_Exercise_: Search the data below for the string "LaAlO₃". Extract every line that contains it.

_Source data_:
{"compound": "Ir (001)/rhombohedral perovskite-structured LaAlO₃ (101̄0)", "method": "ML-r²SCAN+rVV10 with HSE06 band edges", "Schottky barrier height for electrons [eV]": 2.57}
{"compound": "Sn (100)/rhombohedral perovskite-structured LaAlO₃ (112̄0)", "method": "ML-r²SCAN+rVV10 with HSE06 band edges", "Schottky barrier height for electrons [eV]": 1.37}
{"compound": "CoAl (110)/thortveitite-structured Y₂Si₂O₇ (110)", "method": "ML-r²SCAN+rVV10 with HSE06 band edges", "Schottky barrier height for electrons [eV]": 2.35}
{"compound": "Ir(111) on MgTiO3(0001) (ilmenite structure)", "method": "ML-r²SCAN+rVV10 with HSE06 band edges", "Schottky barrier height for electrons [eV]": 3.01}
{"compound": "Al₃Sc (111)/fluorite-structured CaF₂ (110)", "method": "ML-r²SCAN+rVV10 with HSE06 band edges", "Schottky barrier height for electrons [eV]": 3.26}
{"compound": "Cu (001)/K-terminated cubic perovskite-structured KMgF₃ (001)", "method": "ML-r²SCAN+rVV10 with HSE06 band edges", "Schottky barrier height for electrons [eV]": 5.56}
{"compound": "Cd(0001) on WO3(001) (monoclinic tungsten trioxide structure)", "method": "ML-r²SCAN+rVV10 with HSE06 band edges", "Schottky barrier height for electrons [eV]": 0.30}
{"compound": "Cu₃Au (111)/A-type sesquioxide-structured La₂O₃ (0001)", "method": "ML-r²SCAN+rVV10 with HSE06 band edges", "Schottky barrier height for electrons [eV]": 2.50}
{"compound": "Sr(111) on Ga2O3(100) (β-gallia structure)", "method": "ML-r²SCAN+rVV10 with HSE06 band edges", "Schottky barrier height for electrons [eV]": -0.23}
{"compound": "Au(001) on BaF2(110) (fluorite structure)", "method": "ML-r²SCAN+rVV10 with HSE06 band edges", "Schottky barrier height for electrons [eV]": 4.90}
{"compound": "RuAl(110) on Hf-ended SrHfO3(010) (orthorhombic perovskite structure)", "method": "ML-r²SCAN+rVV10 with HSE06 band edges", "Schottky barrier height for electrons [eV]": 2.53}
{"compound": "Zn (0001)/orthorhombic perovskite-structured NaTaO₃ (001)", "method": "ML-r²SCAN+rVV10 with HSE06 band edges", "Schottky barrier height for electrons [eV]": 0.13}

_Completed task_:
{"compound": "Ir (001)/rhombohedral perovskite-structured LaAlO₃ (101̄0)", "method": "ML-r²SCAN+rVV10 with HSE06 band edges", "Schottky barrier height for electrons [eV]": 2.57}
{"compound": "Sn (100)/rhombohedral perovskite-structured LaAlO₃ (112̄0)", "method": "ML-r²SCAN+rVV10 with HSE06 band edges", "Schottky barrier height for electrons [eV]": 1.37}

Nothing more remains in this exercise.